WHAT IS NEEDED: Scan the material below for every line with the string "this", and copy those lines.

STORED DATA:

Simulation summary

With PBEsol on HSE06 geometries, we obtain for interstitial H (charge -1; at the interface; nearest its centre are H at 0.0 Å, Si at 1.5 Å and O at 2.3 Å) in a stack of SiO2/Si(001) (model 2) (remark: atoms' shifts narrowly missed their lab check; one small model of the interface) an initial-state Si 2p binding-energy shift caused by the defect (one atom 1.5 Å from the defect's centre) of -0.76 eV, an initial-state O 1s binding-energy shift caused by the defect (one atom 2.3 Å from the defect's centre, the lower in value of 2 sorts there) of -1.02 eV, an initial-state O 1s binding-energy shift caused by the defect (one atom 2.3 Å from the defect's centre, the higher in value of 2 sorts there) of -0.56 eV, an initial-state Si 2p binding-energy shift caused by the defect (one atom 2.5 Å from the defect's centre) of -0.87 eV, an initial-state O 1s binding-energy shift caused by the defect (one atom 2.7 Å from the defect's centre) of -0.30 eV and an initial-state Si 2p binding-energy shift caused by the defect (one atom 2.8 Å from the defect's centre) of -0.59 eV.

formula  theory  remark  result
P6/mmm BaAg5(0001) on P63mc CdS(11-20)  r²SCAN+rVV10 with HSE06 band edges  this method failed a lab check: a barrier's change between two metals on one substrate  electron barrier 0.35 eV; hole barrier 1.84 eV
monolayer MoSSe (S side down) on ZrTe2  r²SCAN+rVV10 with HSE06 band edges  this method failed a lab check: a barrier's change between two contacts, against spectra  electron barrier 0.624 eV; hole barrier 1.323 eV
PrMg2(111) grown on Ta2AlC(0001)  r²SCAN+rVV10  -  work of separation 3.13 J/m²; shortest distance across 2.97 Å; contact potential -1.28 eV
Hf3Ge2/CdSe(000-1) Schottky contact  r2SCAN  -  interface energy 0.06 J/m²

RESPONSE BELOW:
P6/mmm BaAg5(0001) on P63mc CdS(11-20)  r²SCAN+rVV10 with HSE06 band edges  this method failed a lab check: a barrier's change between two metals on one substrate  electron barrier 0.35 eV; hole barrier 1.84 eV
monolayer MoSSe (S side down) on ZrTe2  r²SCAN+rVV10 with HSE06 band edges  this method failed a lab check: a barrier's change between two contacts, against spectra  electron barrier 0.624 eV; hole barrier 1.323 eV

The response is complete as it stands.